## TASK INSTRUCTIONS
From the records below, copy the lines that include "same".

-- SUPPLIED RECORDS follows --

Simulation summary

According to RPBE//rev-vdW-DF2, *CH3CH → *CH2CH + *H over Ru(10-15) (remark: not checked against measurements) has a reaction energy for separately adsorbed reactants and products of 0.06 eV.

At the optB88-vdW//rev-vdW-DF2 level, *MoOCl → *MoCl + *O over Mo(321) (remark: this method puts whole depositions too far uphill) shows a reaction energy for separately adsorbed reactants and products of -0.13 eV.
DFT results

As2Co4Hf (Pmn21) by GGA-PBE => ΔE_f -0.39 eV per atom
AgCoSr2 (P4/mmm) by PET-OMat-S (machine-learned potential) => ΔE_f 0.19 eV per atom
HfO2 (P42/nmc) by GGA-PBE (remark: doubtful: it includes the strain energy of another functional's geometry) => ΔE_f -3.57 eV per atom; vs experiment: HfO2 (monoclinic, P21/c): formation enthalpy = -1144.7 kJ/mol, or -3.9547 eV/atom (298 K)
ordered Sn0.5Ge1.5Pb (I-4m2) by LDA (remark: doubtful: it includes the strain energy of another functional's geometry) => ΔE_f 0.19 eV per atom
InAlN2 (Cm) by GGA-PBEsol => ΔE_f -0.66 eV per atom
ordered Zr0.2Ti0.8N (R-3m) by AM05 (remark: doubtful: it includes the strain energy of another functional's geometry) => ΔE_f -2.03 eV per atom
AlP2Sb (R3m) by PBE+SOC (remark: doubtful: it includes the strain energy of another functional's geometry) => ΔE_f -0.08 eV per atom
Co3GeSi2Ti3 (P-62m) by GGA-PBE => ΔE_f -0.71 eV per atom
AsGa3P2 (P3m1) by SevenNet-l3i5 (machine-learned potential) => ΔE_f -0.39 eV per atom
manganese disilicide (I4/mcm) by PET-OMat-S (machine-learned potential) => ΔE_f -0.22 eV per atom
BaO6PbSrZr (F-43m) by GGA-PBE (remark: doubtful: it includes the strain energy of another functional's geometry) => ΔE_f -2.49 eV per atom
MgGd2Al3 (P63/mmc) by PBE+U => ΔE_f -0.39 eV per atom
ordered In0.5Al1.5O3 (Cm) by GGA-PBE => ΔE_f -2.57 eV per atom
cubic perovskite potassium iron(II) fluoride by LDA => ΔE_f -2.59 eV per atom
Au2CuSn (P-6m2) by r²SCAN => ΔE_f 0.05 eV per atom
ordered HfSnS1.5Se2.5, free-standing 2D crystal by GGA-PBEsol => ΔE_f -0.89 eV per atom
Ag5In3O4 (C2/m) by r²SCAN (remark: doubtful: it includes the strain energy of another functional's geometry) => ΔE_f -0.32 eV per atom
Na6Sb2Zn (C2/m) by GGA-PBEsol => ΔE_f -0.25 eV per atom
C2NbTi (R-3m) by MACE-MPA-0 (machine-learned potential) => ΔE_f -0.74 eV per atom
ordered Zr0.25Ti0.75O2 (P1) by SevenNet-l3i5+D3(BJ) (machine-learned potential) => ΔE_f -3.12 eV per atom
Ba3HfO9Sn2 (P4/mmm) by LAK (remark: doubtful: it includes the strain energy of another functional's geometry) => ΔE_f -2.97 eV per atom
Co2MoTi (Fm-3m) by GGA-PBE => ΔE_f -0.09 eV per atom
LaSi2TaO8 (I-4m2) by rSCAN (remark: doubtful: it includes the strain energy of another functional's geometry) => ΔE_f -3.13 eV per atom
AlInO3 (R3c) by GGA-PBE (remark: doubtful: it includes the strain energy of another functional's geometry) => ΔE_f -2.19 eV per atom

-- SUPPLIED RECORDS concluded --
-- SUPPLIED RECORDS follows --

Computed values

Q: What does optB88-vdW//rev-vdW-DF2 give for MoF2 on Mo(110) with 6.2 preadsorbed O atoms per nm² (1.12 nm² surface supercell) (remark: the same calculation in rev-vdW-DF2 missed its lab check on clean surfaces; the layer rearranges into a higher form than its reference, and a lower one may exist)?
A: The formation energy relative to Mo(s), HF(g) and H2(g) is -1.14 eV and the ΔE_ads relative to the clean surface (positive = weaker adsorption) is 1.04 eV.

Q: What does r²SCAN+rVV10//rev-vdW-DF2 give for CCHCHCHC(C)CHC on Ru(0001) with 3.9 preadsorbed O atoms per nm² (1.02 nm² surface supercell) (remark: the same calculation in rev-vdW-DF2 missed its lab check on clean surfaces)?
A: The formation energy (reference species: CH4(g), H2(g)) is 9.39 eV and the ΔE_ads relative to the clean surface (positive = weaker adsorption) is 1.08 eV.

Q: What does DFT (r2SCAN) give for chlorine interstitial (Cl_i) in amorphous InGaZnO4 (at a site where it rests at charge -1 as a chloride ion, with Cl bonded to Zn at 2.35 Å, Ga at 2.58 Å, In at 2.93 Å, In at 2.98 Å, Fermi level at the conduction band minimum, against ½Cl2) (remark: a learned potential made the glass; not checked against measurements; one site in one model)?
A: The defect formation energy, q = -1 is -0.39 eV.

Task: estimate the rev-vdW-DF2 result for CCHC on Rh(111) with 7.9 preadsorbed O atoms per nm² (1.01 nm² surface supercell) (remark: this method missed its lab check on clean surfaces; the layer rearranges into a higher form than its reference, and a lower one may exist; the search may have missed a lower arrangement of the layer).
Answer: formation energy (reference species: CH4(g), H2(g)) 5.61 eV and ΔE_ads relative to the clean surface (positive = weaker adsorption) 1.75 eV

-- SUPPLIED RECORDS concluded --

## EXPECTED ANSWER
Q: What does optB88-vdW//rev-vdW-DF2 give for MoF2 on Mo(110) with 6.2 preadsorbed O atoms per nm² (1.12 nm² surface supercell) (remark: the same calculation in rev-vdW-DF2 missed its lab check on clean surfaces; the layer rearranges into a higher form than its reference, and a lower one may exist)?
Q: What does r²SCAN+rVV10//rev-vdW-DF2 give for CCHCHCHC(C)CHC on Ru(0001) with 3.9 preadsorbed O atoms per nm² (1.02 nm² surface supercell) (remark: the same calculation in rev-vdW-DF2 missed its lab check on clean surfaces)?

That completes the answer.